THE TASK:
Output each line of the data word for word, from the first through the line that holds "N 3.201 6.949 14.261", and leave off whatever follows.

[Dataset entries]
============
Relaxed surfaces of Hf4N5 (C2/m)

Miller indices refer to the conventional cell with roughly a = 10.5 Å, b = 3.2 Å, c = 7.8 Å, beta = 119.5°. A slab's termination, or an adsorbate's site, needn't be the most stable one. Unless it was free, the lattice is the bulk crystal's, which may come from another functional.

A (201) slab (12 Hf and 15 N atoms), relaxed in RPBE:
27
Lattice="3.2154 0 0 1.6077 11.8552 0 0 0 23.5644" pbc="T T F"
N 3.215 0.917 7.55
Hf 3.215 11.518 8.005
N 1.608 9.815 8.053
Hf 3.215 8.423 8.556
N 1.608 6.772 8.7
Hf 3.215 5.249 9.035
Hf 3.215 2.042 9.244
N 1.608 3.684 9.192
N 1.608 0.647 9.852
N 3.215 8.603 10.587
N 3.215 5.544 11.122
Hf 1.608 7.177 11.082
Hf 1.608 3.995 11.642
N 3.215 2.429 11.782
Hf 1.608 0.862 11.923
N 1.608 11.168 12.442
Hf 3.215 9.536 12.482
N 1.608 8.109 12.977
N 1.608 4.21 13.712
Hf 3.215 2.815 14.32
N 1.608 1.173 14.373
Hf 1.608 11.463 14.529
N 3.215 9.94 14.864
Hf 1.608 8.289 15.008
N 3.215 6.897 15.512
Hf 1.608 5.195 15.559
N 3.215 3.94 16.014

A (201) slab with O added as an adsorbate (24 Hf, 30 N and 1 O atoms), relaxed in RPBE with the first 28 atoms held:
55
Lattice="6.4309 0 0 1.6077 11.8552 0 0 0 23.5644" pbc="T T F"
N 3.215 0.917 6.3
N 6.431 0.917 6.3
N 1.608 9.815 6.803
N 4.823 9.815 6.803
Hf 3.215 11.518 6.755
Hf 6.431 11.518 6.755
Hf 3.215 8.423 7.306
Hf 6.431 8.423 7.306
N 1.608 6.772 7.45
N 4.823 6.772 7.45
Hf 3.215 5.249 7.785
Hf 6.431 5.249 7.785
N 1.608 3.684 7.942
N 4.823 3.684 7.942
Hf 3.215 2.042 7.994
Hf 6.431 2.042 7.994
N 1.608 0.647 8.602
N 4.823 0.647 8.602
N 3.215 8.603 9.337
N 6.431 8.603 9.337
Hf 1.608 7.177 9.832
Hf 4.823 7.177 9.832
N 3.215 5.544 9.872
N 6.431 5.544 9.872
Hf 1.608 3.995 10.392
Hf 4.823 3.995 10.392
N 3.215 2.429 10.532
N 6.431 2.429 10.532
Hf 1.585 0.854 10.683
Hf 4.846 0.855 10.683
N 4.823 11.21 11.146
Hf 3.169 9.583 11.232
Hf 6.478 9.583 11.231
N 1.608 11.189 11.183
N 4.823 8.1 11.651
N 1.608 8.167 11.7
N 1.608 4.213 12.447
N 4.824 4.213 12.457
Hf 3.215 2.835 13.087
Hf 6.433 2.809 13.108
N 1.605 1.182 13.157
N 4.827 1.182 13.159
Hf 4.823 11.478 13.225
N 3.362 9.921 13.367
N 6.285 9.921 13.368
Hf 1.607 11.393 13.601
Hf 4.823 8.282 13.669
Hf 1.608 8.43 13.97
Hf 4.825 5.221 14.315
Hf 1.608 5.263 14.271
N 3.201 6.949 14.261
N 6.446 6.948 14.262
N 3.208 3.995 14.75
N 6.44 3.99 14.754
O 1.608 10.192 15.172

A (201) slab with O added as an adsorbate (24 Hf, 30 N and 1 O atoms), relaxed in RPBE with the first 28 atoms held:
55
Lattice="6.4309 0 0 1.6077 11.8552 0 0 0 23.5644" pbc="T T F"
N 3.215 0.917 6.3
N 6.431 0.917 6.3
N 1.608 9.815 6.803
N 4.823 9.815 6.803
Hf 3.215 11.518 6.755
Hf 6.431 11.518 6.755
Hf 3.215 8.423 7.306
Hf 6.431 8.423 7.306
N 1.608 6.772 7.45
N 4.823 6.772 7.45
Hf 3.215 5.249 7.785
Hf 6.431 5.249 7.785
N 1.608 3.684 7.942
N 4.823 3.684 7.942
Hf 3.215 2.042 7.994
Hf 6.431 2.042 7.994
N 1.608 0.647 8.602
N 4.823 0.647 8.602
N 3.215 8.603 9.337
N 6.431 8.603 9.337
Hf 1.608 7.177 9.832
Hf 4.823 7.177 9.832
N 3.215 5.544 9.872
N 6.431 5.544 9.872
Hf 1.608 3.995 10.392
Hf 4.823 3.995 10.392
N 3.215 2.429 10.532
N 6.431 2.429 10.532
Hf 1.642 0.833 10.699
Hf 4.789 0.832 10.698
N 4.823 11.137 11.029
Hf 3.251 9.609 11.222
Hf 6.395 9.608 11.221
N 1.608 11.179 11.222
N 1.607 8.121 11.669
N 4.823 8.152 11.7
N 1.618 4.205 12.444
N 4.813 4.203 12.444
Hf 6.431 2.806 13.049
N 1.576 1.186 13.064
N 4.855 1.185 13.064
Hf 3.215 2.797 13.08
Hf 1.607 11.476 13.301
N 3.172 9.897 13.518
N 6.474 9.897 13.519
Hf 1.608 8.267 13.698
Hf 4.823 8.26 13.748
Hf 4.823 11.498 13.773
N 3.222 6.891 14.211
N 6.424 6.889 14.209
Hf 1.607 5.184 14.303
Hf 4.824 5.184 14.302
N 3.214 3.949 14.743
N 6.432 3.947 14.734
O 4.822 11.653 15.572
============
SOLUTION FOR THIS TASK:
Relaxed surfaces of Hf4N5 (C2/m)

Miller indices refer to the conventional cell with roughly a = 10.5 Å, b = 3.2 Å, c = 7.8 Å, beta = 119.5°. A slab's termination, or an adsorbate's site, needn't be the most stable one. Unless it was free, the lattice is the bulk crystal's, which may come from another functional.

A (201) slab (12 Hf and 15 N atoms), relaxed in RPBE:
27
Lattice="3.2154 0 0 1.6077 11.8552 0 0 0 23.5644" pbc="T T F"
N 3.215 0.917 7.55
Hf 3.215 11.518 8.005
N 1.608 9.815 8.053
Hf 3.215 8.423 8.556
N 1.608 6.772 8.7
Hf 3.215 5.249 9.035
Hf 3.215 2.042 9.244
N 1.608 3.684 9.192
N 1.608 0.647 9.852
N 3.215 8.603 10.587
N 3.215 5.544 11.122
Hf 1.608 7.177 11.082
Hf 1.608 3.995 11.642
N 3.215 2.429 11.782
Hf 1.608 0.862 11.923
N 1.608 11.168 12.442
Hf 3.215 9.536 12.482
N 1.608 8.109 12.977
N 1.608 4.21 13.712
Hf 3.215 2.815 14.32
N 1.608 1.173 14.373
Hf 1.608 11.463 14.529
N 3.215 9.94 14.864
Hf 1.608 8.289 15.008
N 3.215 6.897 15.512
Hf 1.608 5.195 15.559
N 3.215 3.94 16.014

A (201) slab with O added as an adsorbate (24 Hf, 30 N and 1 O atoms), relaxed in RPBE with the first 28 atoms held:
55
Lattice="6.4309 0 0 1.6077 11.8552 0 0 0 23.5644" pbc="T T F"
N 3.215 0.917 6.3
N 6.431 0.917 6.3
N 1.608 9.815 6.803
N 4.823 9.815 6.803
Hf 3.215 11.518 6.755
Hf 6.431 11.518 6.755
Hf 3.215 8.423 7.306
Hf 6.431 8.423 7.306
N 1.608 6.772 7.45
N 4.823 6.772 7.45
Hf 3.215 5.249 7.785
Hf 6.431 5.249 7.785
N 1.608 3.684 7.942
N 4.823 3.684 7.942
Hf 3.215 2.042 7.994
Hf 6.431 2.042 7.994
N 1.608 0.647 8.602
N 4.823 0.647 8.602
N 3.215 8.603 9.337
N 6.431 8.603 9.337
Hf 1.608 7.177 9.832
Hf 4.823 7.177 9.832
N 3.215 5.544 9.872
N 6.431 5.544 9.872
Hf 1.608 3.995 10.392
Hf 4.823 3.995 10.392
N 3.215 2.429 10.532
N 6.431 2.429 10.532
Hf 1.585 0.854 10.683
Hf 4.846 0.855 10.683
N 4.823 11.21 11.146
Hf 3.169 9.583 11.232
Hf 6.478 9.583 11.231
N 1.608 11.189 11.183
N 4.823 8.1 11.651
N 1.608 8.167 11.7
N 1.608 4.213 12.447
N 4.824 4.213 12.457
Hf 3.215 2.835 13.087
Hf 6.433 2.809 13.108
N 1.605 1.182 13.157
N 4.827 1.182 13.159
Hf 4.823 11.478 13.225
N 3.362 9.921 13.367
N 6.285 9.921 13.368
Hf 1.607 11.393 13.601
Hf 4.823 8.282 13.669
Hf 1.608 8.43 13.97
Hf 4.825 5.221 14.315
Hf 1.608 5.263 14.271
N 3.201 6.949 14.261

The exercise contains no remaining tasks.